* **WHAT TO DO**
Transcribe the records that follow, keeping every word as it stands.

SOURCE MATERIAL START

DFT results

| Compound | Symmetry | Theory | Formation energy [eV per atom] |
|---|---|---|---|
| K2MgSiTe4 | I-4 | HSE06 | -0.8 |
| orthorhombic MgCd₂S₃ | Immm | r2SCAN | -1.0 |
We ran HSE06 on r2SCAN geometries on an In atom (bonded to 4 O; to 6 O without the defect; 2.52 Å from the defect) at interstitial H (charge -1; as a hydroxyl; nearest metals Zn at 2.4 Å, Zn at 2.5 Å, In at 2.5 Å, Zn at 2.5 Å and In at 2.9 Å) in amorphous In-Ga-Zn oxide (In:Ga:Zn = 5:1:6) (remark: such values missed their lab check, which had only other elements; a learned potential made the glass; metals trap two of the electrons, and in HSE06 such forms are almost never as stable as charge +1; includes a lasting rearrangement of the glass) and found that its quadrupole coupling C_Q of ¹¹⁵In is 225 MHz.
We ran LAK on r2SCAN geometries on an In atom (bonded to 5 O; 2.89 Å from the defect) at interstitial H (charge -1; as a hydroxyl; nearest metals In at 2.4 Å, In at 2.5 Å, In at 2.8 Å, In at 2.9 Å and In at 2.9 Å) in amorphous In-Ga-Zn oxide (In:Ga:Zn = 4:1:1) (remark: such values missed their lab check, which had only other elements; a learned potential made the glass; it may ionize in a larger cell; metals trap two of the electrons, and in HSE06 such forms are almost never as stable as charge +1; includes a lasting rearrangement of the glass; the sign means little, as η is near 1) and found that its quadrupole coupling C_Q of ¹¹⁵In is -302 MHz.
We ran HSE06 on r2SCAN geometries on an In atom (bonded to 5 O and 1 H; to 6 O without the defect; 1.91 Å from the defect) at an O vacancy holding one H (charge -1; as H on metal; the missing O was bonded to 1 In, 1 Ga and 1 Zn; nearest metals Zn at 2.0 Å, In at 2.1 Å, Ga at 2.2 Å, Ga at 2.6 Å and Ga at 2.9 Å) in am-InGaZnO4 (remark: such values missed their lab check, which had only other elements; a learned potential made the glass; it may ionize in a larger cell; metals trap two of the electrons, and in HSE06 such forms are almost never as stable as charge +1) and found that its quadrupole coupling C_Q of ¹¹⁵In is 283 MHz.
When an In atom (bonded to 6 O; 2.79 Å from the defect) at interstitial H (charge -1; as a hydroxyl; nearest metals In at 2.6 Å, In at 2.7 Å, In at 2.8 Å, In at 2.9 Å and In at 2.9 Å) in am-In2O3 is calculated with LAK on r2SCAN geometries (remark: such values missed their lab check, which had only other elements; a learned potential made the glass; it may ionize in a larger cell; metals trap two of the electrons, and in HSE06 such forms are almost never as stable as charge +1; includes a lasting rearrangement of the glass), the quadrupole coupling C_Q of ¹¹⁵In is 177 MHz.
When an In atom (bonded to 6 O; 3.95 Å from the defect) at interstitial H (charge +1; as a hydroxyl; nearest metals Ga at 2.3 Å, Zn at 2.4 Å, Ga at 2.5 Å, Zn at 2.7 Å and Ga at 2.9 Å) in a-In–Ga–Zn–O with cation ratio In:Ga:Zn = 1:2:1 is calculated with LAK on r2SCAN geometries (remark: such values missed their lab check, which had only other elements; a learned potential made the glass), the quadrupole coupling C_Q of ¹¹⁵In is 101 MHz.
We ran HSE06 on r2SCAN geometries on an In atom (bonded to 5 O and 1 H; to 6 O without the defect; 2.16 Å from the defect) at an O vacancy holding one H (charge +1; as H on metal; the missing O was bonded to 2 In and 2 Zn; nearest metals Zn at 1.9 Å, In at 2.1 Å, In at 2.3 Å, Zn at 2.9 Å and Zn at 3.5 Å) in amorphous In-Zn oxide (In:Zn = 1:2) (remark: such values missed their lab check, which had only other elements; a learned potential made the glass) and found that its quadrupole coupling C_Q of ¹¹⁵In is 106 MHz.
We ran LAK on r2SCAN geometries on an In atom (with a share of the trapped electrons; neighbours O at 2.10, 2.15, 2.19 and 2.31 Å; nearest metal In at 2.80 Å; 2.64 Å from the defect) at interstitial H (charge -1; as a hydroxyl; nearest metals Ga at 2.4 Å, In at 2.6 Å, Zn at 2.9 Å, Ga at 3.1 Å and Ga at 3.3 Å) in a-In–Ga–Zn–O with cation ratio In:Ga:Zn = 1:1:2 (remark: such values missed their lab check, which had only other elements; a learned potential made the glass; metals trap two of the electrons, and in HSE06 such forms are almost never as stable as charge +1; includes a lasting rearrangement of the glass) and found that its quadrupole coupling C_Q of ¹¹⁵In is -198 MHz and its field-gradient asymmetry η is 0.77.
We ran HSE06 on r2SCAN geometries on an In atom (bonded to 5 O; 3.44 Å from the defect) at interstitial H (charge +1; as a hydroxyl; nearest metals Zn at 2.5 Å, In at 2.7 Å, Ga at 2.8 Å, Ga at 3.0 Å and In at 3.1 Å) in a-In–Ga–Zn–O with cation ratio In:Ga:Zn = 3:1:2 (remark: such values missed their lab check, which had only other elements; a learned potential made the glass; the structure isn't a minimum in HSE06; the sign means little, as η is near 1) and found that its quadrupole coupling C_Q of ¹¹⁵In is -325 MHz.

SOURCE MATERIAL END

* **SOLUTION TO THIS EXERCISE**
DFT results

| Compound | Symmetry | Theory | Formation energy [eV per atom] |
|---|---|---|---|
| K2MgSiTe4 | I-4 | HSE06 | -0.8 |
| orthorhombic MgCd₂S₃ | Immm | r2SCAN | -1.0 |
We ran HSE06 on r2SCAN geometries on an In atom (bonded to 4 O; to 6 O without the defect; 2.52 Å from the defect) at interstitial H (charge -1; as a hydroxyl; nearest metals Zn at 2.4 Å, Zn at 2.5 Å, In at 2.5 Å, Zn at 2.5 Å and In at 2.9 Å) in amorphous In-Ga-Zn oxide (In:Ga:Zn = 5:1:6) (remark: such values missed their lab check, which had only other elements; a learned potential made the glass; metals trap two of the electrons, and in HSE06 such forms are almost never as stable as charge +1; includes a lasting rearrangement of the glass) and found that its quadrupole coupling C_Q of ¹¹⁵In is 225 MHz.
We ran LAK on r2SCAN geometries on an In atom (bonded to 5 O; 2.89 Å from the defect) at interstitial H (charge -1; as a hydroxyl; nearest metals In at 2.4 Å, In at 2.5 Å, In at 2.8 Å, In at 2.9 Å and In at 2.9 Å) in amorphous In-Ga-Zn oxide (In:Ga:Zn = 4:1:1) (remark: such values missed their lab check, which had only other elements; a learned potential made the glass; it may ionize in a larger cell; metals trap two of the electrons, and in HSE06 such forms are almost never as stable as charge +1; includes a lasting rearrangement of the glass; the sign means little, as η is near 1) and found that its quadrupole coupling C_Q of ¹¹⁵In is -302 MHz.
We ran HSE06 on r2SCAN geometries on an In atom (bonded to 5 O and 1 H; to 6 O without the defect; 1.91 Å from the defect) at an O vacancy holding one H (charge -1; as H on metal; the missing O was bonded to 1 In, 1 Ga and 1 Zn; nearest metals Zn at 2.0 Å, In at 2.1 Å, Ga at 2.2 Å, Ga at 2.6 Å and Ga at 2.9 Å) in am-InGaZnO4 (remark: such values missed their lab check, which had only other elements; a learned potential made the glass; it may ionize in a larger cell; metals trap two of the electrons, and in HSE06 such forms are almost never as stable as charge +1) and found that its quadrupole coupling C_Q of ¹¹⁵In is 283 MHz.
When an In atom (bonded to 6 O; 2.79 Å from the defect) at interstitial H (charge -1; as a hydroxyl; nearest metals In at 2.6 Å, In at 2.7 Å, In at 2.8 Å, In at 2.9 Å and In at 2.9 Å) in am-In2O3 is calculated with LAK on r2SCAN geometries (remark: such values missed their lab check, which had only other elements; a learned potential made the glass; it may ionize in a larger cell; metals trap two of the electrons, and in HSE06 such forms are almost never as stable as charge +1; includes a lasting rearrangement of the glass), the quadrupole coupling C_Q of ¹¹⁵In is 177 MHz.
When an In atom (bonded to 6 O; 3.95 Å from the defect) at interstitial H (charge +1; as a hydroxyl; nearest metals Ga at 2.3 Å, Zn at 2.4 Å, Ga at 2.5 Å, Zn at 2.7 Å and Ga at 2.9 Å) in a-In–Ga–Zn–O with cation ratio In:Ga:Zn = 1:2:1 is calculated with LAK on r2SCAN geometries (remark: such values missed their lab check, which had only other elements; a learned potential made the glass), the quadrupole coupling C_Q of ¹¹⁵In is 101 MHz.
We ran HSE06 on r2SCAN geometries on an In atom (bonded to 5 O and 1 H; to 6 O without the defect; 2.16 Å from the defect) at an O vacancy holding one H (charge +1; as H on metal; the missing O was bonded to 2 In and 2 Zn; nearest metals Zn at 1.9 Å, In at 2.1 Å, In at 2.3 Å, Zn at 2.9 Å and Zn at 3.5 Å) in amorphous In-Zn oxide (In:Zn = 1:2) (remark: such values missed their lab check, which had only other elements; a learned potential made the glass) and found that its quadrupole coupling C_Q of ¹¹⁵In is 106 MHz.
We ran LAK on r2SCAN geometries on an In atom (with a share of the trapped electrons; neighbours O at 2.10, 2.15, 2.19 and 2.31 Å; nearest metal In at 2.80 Å; 2.64 Å from the defect) at interstitial H (charge -1; as a hydroxyl; nearest metals Ga at 2.4 Å, In at 2.6 Å, Zn at 2.9 Å, Ga at 3.1 Å and Ga at 3.3 Å) in a-In–Ga–Zn–O with cation ratio In:Ga:Zn = 1:1:2 (remark: such values missed their lab check, which had only other elements; a learned potential made the glass; metals trap two of the electrons, and in HSE06 such forms are almost never as stable as charge +1; includes a lasting rearrangement of the glass) and found that its quadrupole coupling C_Q of ¹¹⁵In is -198 MHz and its field-gradient asymmetry η is 0.77.
We ran HSE06 on r2SCAN geometries on an In atom (bonded to 5 O; 3.44 Å from the defect) at interstitial H (charge +1; as a hydroxyl; nearest metals Zn at 2.5 Å, In at 2.7 Å, Ga at 2.8 Å, Ga at 3.0 Å and In at 3.1 Å) in a-In–Ga–Zn–O with cation ratio In:Ga:Zn = 3:1:2 (remark: such values missed their lab check, which had only other elements; a learned potential made the glass; the structure isn't a minimum in HSE06; the sign means little, as η is near 1) and found that its quadrupole coupling C_Q of ¹¹⁵In is -325 MHz.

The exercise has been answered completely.